:: Assignment ::
Extract every record, keeping each one exactly as it is.

-- Data for this exercise follows --

compound  space group  theory  remark  result
gallium orthoniobate  Pnc2, no. 30  DFT (r2SCAN)  -  electron DOS effective mass 13 m_0; effective density of states in the conduction band at 300 K 1.2e+21 cm⁻³; gap to the next-higher conduction band 0.00 eV; m_h* 2.3 m_0; hole DOS effective mass 6.2 m_0; N_V (300 K) 3.9e+20 cm⁻³
SrPb  Cmcm, no. 63  DFT (r2SCAN)  -  Sr 4d PDOS at E_F (states/eV/Sr atom) 0.32; Pb 6s PDOS at E_F (states/eV/Pb atom) 0.030; Pb 6p PDOS at E_F (states/eV/Pb atom) 0.27
La6PtSe2S3  C2/m, no. 12  r²SCAN+rVV10  -  bulk resistivity times mean free path along the axis where the product is largest 68.4 ×10⁻¹⁶ Ω m²
CaCu3Ge4O12  Im-3  DFT (r2SCAN)  -  E_form -1.6 eV per atom
Y2ZnSn  P21/m, no. 11  DFT (r2SCAN)  -  Y 4d orbital occupancy per atom 2.1; occupied Y 4d band center relative to the Fermi level -1.52 eV; Zn 3d orbital occupancy per atom 9.9; occupied Zn 3d band center relative to the Fermi level -7.11 eV; Sn 5s orbital occupancy per atom 1.4; occupied Sn 5s band center relative to the Fermi level -7.56 eV
ScPdZnAl  F-43m, no. 216  DFT (r2SCAN)  -  elastic constant C11 145 GPa; elastic constant C12 106 GPa; elastic constant C44 64.3 GPa
Y4CoPt3  Pmm2, no. 25  DFT (r2SCAN)  -  molecular-field ordering temperature 463 K; asymptotic Curie temperature 463 K; magnon bandwidth W 338 meV
KNi3AlSi3O10(OH)2  P1, no. 1  r²SCAN+U  -  onset of opposite-spin states below the top of the valence band 0.80 eV; opposite-spin CBM relative to the overall CBM 0.06 eV
Mg2IrAl3  R-3m, no. 166  DFT (r2SCAN)  -  Ir 5d orbital occupancy per atom 8.4; occupied Ir 5d band center relative to the Fermi level -3.36 eV; Al 3p orbital occupancy per atom 2.7; occupied Al 3p band center relative to the Fermi level -4.09 eV
LaRh6Ge3Si  P-6m2, no. 187  DFT (r2SCAN)  -  avg. Bader vol. (La) 19.6 Å^3; avg. Bader vol. (Rh) 16.5 Å^3; avg. Bader vol. (Ge) 13.9 Å^3; avg. Bader vol. (Si) 9.5 Å^3
Ba2PdAg  P4/mmm  DFT (r2SCAN)  -  Pd quadrupolar coupling magnitude 4.95 MHz; highest ν_NQR(Pd) 1.48 MHz; principal component of the electric field gradient at the silver site 1.99 ×10²¹ V/m²; Ag quadrupolar asymmetry parameter η_Q 0.00
caesium hexachlororuthenate(IV)  Fm-3m, no. 225  r²SCAN+rVV10  -  principal component of the electric field gradient at the cesium site -1.47 ×10²¹ V/m²; Cs quadrupolar asymmetry parameter η_Q 0.44; Cs quadrupolar coupling magnitude 0.122 MHz; highest ν_NQR(Cs) 0.026 MHz; principal component of the electric field gradient at the ruthenium site 21.2 ×10²¹ V/m²; Ru quadrupolar asymmetry parameter η_Q 0.14
Rb2PtF4  P4/mmm, no. 123  DFT (r2SCAN)  -  hole effective mass along [001] 0.40 m_0
CuNiMnS4  Imma, no. 74  DFT (r2SCAN)  -  Ni quadrupolar coupling magnitude 8.44 MHz; highest ν_NQR(Ni) 4.55 MHz; principal component of the electric field gradient at the manganese site -2.39 ×10²¹ V/m²; Mn quadrupolar asymmetry parameter η_Q 0.04; Mn quadrupolar coupling magnitude 19.1 MHz; highest ν_NQR(Mn) 5.72 MHz
LiTlMn2Cl6  C2/c, no. 15  r²SCAN+U+rVV10  -  NN Li–Cl separation 2.32 Å; NN Mn–Cl separation 2.34 Å; NN Tl–Cl separation 3.11 Å
La2MgMnC  P4/mmm  DFT (r2SCAN)  -  E_form -0.1 eV per atom
Ba2Co2AlF11  P32, no. 145  hybrid DFT (HSE06)  -  calculated E_gap 5.0 eV
Sc2Mg3Al3  P-6m2, no. 187  DFT (r2SCAN)  -  imaginary part of the interband dielectric function at 3 eV 13; imaginary part of the interband dielectric function at 5 eV 7.1
BaCaTiO4  P21/m, no. 11  DFT (r2SCAN)  elastically unstable  elastic constant C46 -9.4 GPa
Sr8Ca2Mg  C2/m, no. 12  DFT (r2SCAN)  -  principal component of the electric field gradient at the calcium site 0.11 ×10²¹ V/m²; Ca quadrupolar asymmetry parameter η_Q 0.48; Ca quadrupolar coupling magnitude 0.105 MHz; highest ν_NQR(Ca) 0.022 MHz; principal component of the electric field gradient at the magnesium site -0.42 ×10²¹ V/m²; Mg quadrupolar asymmetry parameter η_Q 0.59
InVTe2O8  P21/c, no. 14  r²SCAN+rVV10  -  In 5s orbital occupancy per atom 0.5; occupied In 5s band centre relative to the VBM -5.26 eV; In 5p orbital occupancy per atom 0.7; occupied In 5p band centre relative to the VBM -3.65 eV; V 3d orbital occupancy per atom 2.9; occupied V 3d band centre relative to the VBM -3.17 eV
LaNiPt  P-6m2, no. 187  DFT (r2SCAN)  -  DOS at the Fermi level 0.47 per eV per atom
EuZn2Sn2  P21/m, no. 11  DFT (r2SCAN)  -  calculated E_gap 0.0 eV
Ba2SnAs2  P21/c, no. 14  hybrid DFT (HSE06)  -  calculated direct band gap 0.85 eV; calculated SOC-corrected band gap 0.81 eV; calculated SOC-corrected minimum direct gap 0.84 eV
Nb3V8Al  P3m1, no. 156  DFT (r2SCAN)  -  volume per atom 15 Å³ per atom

-- Data for this exercise concluded --

:: Final answer ::
compound  space group  theory  remark  result
gallium orthoniobate  Pnc2, no. 30  DFT (r2SCAN)  -  electron DOS effective mass 13 m_0; effective density of states in the conduction band at 300 K 1.2e+21 cm⁻³; gap to the next-higher conduction band 0.00 eV; m_h* 2.3 m_0; hole DOS effective mass 6.2 m_0; N_V (300 K) 3.9e+20 cm⁻³
SrPb  Cmcm, no. 63  DFT (r2SCAN)  -  Sr 4d PDOS at E_F (states/eV/Sr atom) 0.32; Pb 6s PDOS at E_F (states/eV/Pb atom) 0.030; Pb 6p PDOS at E_F (states/eV/Pb atom) 0.27
La6PtSe2S3  C2/m, no. 12  r²SCAN+rVV10  -  bulk resistivity times mean free path along the axis where the product is largest 68.4 ×10⁻¹⁶ Ω m²
CaCu3Ge4O12  Im-3  DFT (r2SCAN)  -  E_form -1.6 eV per atom
Y2ZnSn  P21/m, no. 11  DFT (r2SCAN)  -  Y 4d orbital occupancy per atom 2.1; occupied Y 4d band center relative to the Fermi level -1.52 eV; Zn 3d orbital occupancy per atom 9.9; occupied Zn 3d band center relative to the Fermi level -7.11 eV; Sn 5s orbital occupancy per atom 1.4; occupied Sn 5s band center relative to the Fermi level -7.56 eV
ScPdZnAl  F-43m, no. 216  DFT (r2SCAN)  -  elastic constant C11 145 GPa; elastic constant C12 106 GPa; elastic constant C44 64.3 GPa
Y4CoPt3  Pmm2, no. 25  DFT (r2SCAN)  -  molecular-field ordering temperature 463 K; asymptotic Curie temperature 463 K; magnon bandwidth W 338 meV
KNi3AlSi3O10(OH)2  P1, no. 1  r²SCAN+U  -  onset of opposite-spin states below the top of the valence band 0.80 eV; opposite-spin CBM relative to the overall CBM 0.06 eV
Mg2IrAl3  R-3m, no. 166  DFT (r2SCAN)  -  Ir 5d orbital occupancy per atom 8.4; occupied Ir 5d band center relative to the Fermi level -3.36 eV; Al 3p orbital occupancy per atom 2.7; occupied Al 3p band center relative to the Fermi level -4.09 eV
LaRh6Ge3Si  P-6m2, no. 187  DFT (r2SCAN)  -  avg. Bader vol. (La) 19.6 Å^3; avg. Bader vol. (Rh) 16.5 Å^3; avg. Bader vol. (Ge) 13.9 Å^3; avg. Bader vol. (Si) 9.5 Å^3
Ba2PdAg  P4/mmm  DFT (r2SCAN)  -  Pd quadrupolar coupling magnitude 4.95 MHz; highest ν_NQR(Pd) 1.48 MHz; principal component of the electric field gradient at the silver site 1.99 ×10²¹ V/m²; Ag quadrupolar asymmetry parameter η_Q 0.00
caesium hexachlororuthenate(IV)  Fm-3m, no. 225  r²SCAN+rVV10  -  principal component of the electric field gradient at the cesium site -1.47 ×10²¹ V/m²; Cs quadrupolar asymmetry parameter η_Q 0.44; Cs quadrupolar coupling magnitude 0.122 MHz; highest ν_NQR(Cs) 0.026 MHz; principal component of the electric field gradient at the ruthenium site 21.2 ×10²¹ V/m²; Ru quadrupolar asymmetry parameter η_Q 0.14
Rb2PtF4  P4/mmm, no. 123  DFT (r2SCAN)  -  hole effective mass along [001] 0.40 m_0
CuNiMnS4  Imma, no. 74  DFT (r2SCAN)  -  Ni quadrupolar coupling magnitude 8.44 MHz; highest ν_NQR(Ni) 4.55 MHz; principal component of the electric field gradient at the manganese site -2.39 ×10²¹ V/m²; Mn quadrupolar asymmetry parameter η_Q 0.04; Mn quadrupolar coupling magnitude 19.1 MHz; highest ν_NQR(Mn) 5.72 MHz
LiTlMn2Cl6  C2/c, no. 15  r²SCAN+U+rVV10  -  NN Li–Cl separation 2.32 Å; NN Mn–Cl separation 2.34 Å; NN Tl–Cl separation 3.11 Å
La2MgMnC  P4/mmm  DFT (r2SCAN)  -  E_form -0.1 eV per atom
Ba2Co2AlF11  P32, no. 145  hybrid DFT (HSE06)  -  calculated E_gap 5.0 eV
Sc2Mg3Al3  P-6m2, no. 187  DFT (r2SCAN)  -  imaginary part of the interband dielectric function at 3 eV 13; imaginary part of the interband dielectric function at 5 eV 7.1
BaCaTiO4  P21/m, no. 11  DFT (r2SCAN)  elastically unstable  elastic constant C46 -9.4 GPa
Sr8Ca2Mg  C2/m, no. 12  DFT (r2SCAN)  -  principal component of the electric field gradient at the calcium site 0.11 ×10²¹ V/m²; Ca quadrupolar asymmetry parameter η_Q 0.48; Ca quadrupolar coupling magnitude 0.105 MHz; highest ν_NQR(Ca) 0.022 MHz; principal component of the electric field gradient at the magnesium site -0.42 ×10²¹ V/m²; Mg quadrupolar asymmetry parameter η_Q 0.59
InVTe2O8  P21/c, no. 14  r²SCAN+rVV10  -  In 5s orbital occupancy per atom 0.5; occupied In 5s band centre relative to the VBM -5.26 eV; In 5p orbital occupancy per atom 0.7; occupied In 5p band centre relative to the VBM -3.65 eV; V 3d orbital occupancy per atom 2.9; occupied V 3d band centre relative to the VBM -3.17 eV
LaNiPt  P-6m2, no. 187  DFT (r2SCAN)  -  DOS at the Fermi level 0.47 per eV per atom
EuZn2Sn2  P21/m, no. 11  DFT (r2SCAN)  -  calculated E_gap 0.0 eV
Ba2SnAs2  P21/c, no. 14  hybrid DFT (HSE06)  -  calculated direct band gap 0.85 eV; calculated SOC-corrected band gap 0.81 eV; calculated SOC-corrected minimum direct gap 0.84 eV
Nb3V8Al  P3m1, no. 156  DFT (r2SCAN)  -  volume per atom 15 Å³ per atom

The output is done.